- _Exercise_
Check the records below line by line for the string "formation". Give the number of lines that contain it and nothing else.

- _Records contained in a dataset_
H$_6$LaO$_6$P$_3$ & P$\bar{1}$, No. 2 & hole transport & HSE06 + spin-orbit coupling & - & thermoelectric power (TEP) at 900 K with doping of 1e+18 per cubic centimetre 728 μV/K; thermoelectric power (TEP) at 900 K with doping of 1e+19 per cubic centimetre 530 μV/K; thermoelectric power (TEP) at 900 K with doping of 1e+20 per cubic centimetre 331 μV/K; thermoelectric power (TEP) at 900 K with doping of 1e+21 per cubic centimetre 132 μV/K \\
Ag2GeF6 & P21/c & holes & HSE06 + spin-orbit coupling & The holes are so heavy that they may hop rather than move in bands, which the calculation assumes & thermoelectric power (TEP) at 900 K with doping of 1e+18 per cubic centimetre 926 μV/K; thermoelectric power (TEP) at 900 K with doping of 1e+19 per cubic centimetre 727 μV/K; thermoelectric power (TEP) at 900 K with doping of 1e+20 per cubic centimetre 529 μV/K; thermoelectric power (TEP) at 900 K with doping of 1e+21 per cubic centimetre 331 μV/K \\
AlBaH$_5$ & Pna2$_1$, No. 33 & conduction-band electrons & r2SCAN + spin-orbit coupling & - & thermoelectric power (TEP) at 900 K with doping of 1e+18 per cubic centimetre -768 μV/K; thermoelectric power (TEP) at 900 K with doping of 1e+19 per cubic centimetre -570 μV/K; thermoelectric power (TEP) at 900 K with doping of 1e+20 per cubic centimetre -372 μV/K; thermoelectric power (TEP) at 900 K with doping of 1e+21 per cubic centimetre -178 μV/K \\
AuCaSb & P6$_3$mc, No. 186 & conduction-band electrons & r2SCAN + spin-orbit coupling & The undoped crystal's own electrons and holes change the coefficient by 10 μV/K or more up to 10¹⁹ per cm³ at 300 K, up to 10²⁰ at 600 K and up to 10²⁰ at 900 K, and the second set's often at heavier doping and lower temperature too. Those values, of which some even have their sign reversed, hang on the overlap, and on giving electrons and holes the same relaxation time. r2SCAN can close a real gap & thermoelectric power (TEP) at 900 K with doping of 1e+18 per cubic centimetre -23 μV/K; thermoelectric power (TEP) at 900 K with doping of 1e+19 per cubic centimetre -27 μV/K; thermoelectric power (TEP) at 900 K with doping of 1e+20 per cubic centimetre -64 μV/K; thermoelectric power (TEP) at 900 K with doping of 1e+21 per cubic centimetre -100 μV/K \\
monoclinic Ga$_2$S$_3$ & - & hole transport & r2SCAN + spin-orbit coupling & - & thermoelectric power (TEP) at 900 K with doping of 1e+18 per cubic centimetre 756 μV/K; thermoelectric power (TEP) at 900 K with doping of 1e+19 per cubic centimetre 558 μV/K; thermoelectric power (TEP) at 900 K with doping of 1e+20 per cubic centimetre 360 μV/K; thermoelectric power (TEP) at 900 K with doping of 1e+21 per cubic centimetre 167 μV/K \\
Within mBEEF, CaWSe$_4$ [P2/c, monoclinic] (remark: doubtful: it includes the strain energy of another functional's geometry) is found to have a formation enthalpy of -0.68 eV atom⁻¹.

Within r²SCAN, MnPd$_5$Sb [P4/mmm, tetragonal] is found to have a formation enthalpy of -0.44 eV atom⁻¹.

- _Answer to this exercise_
2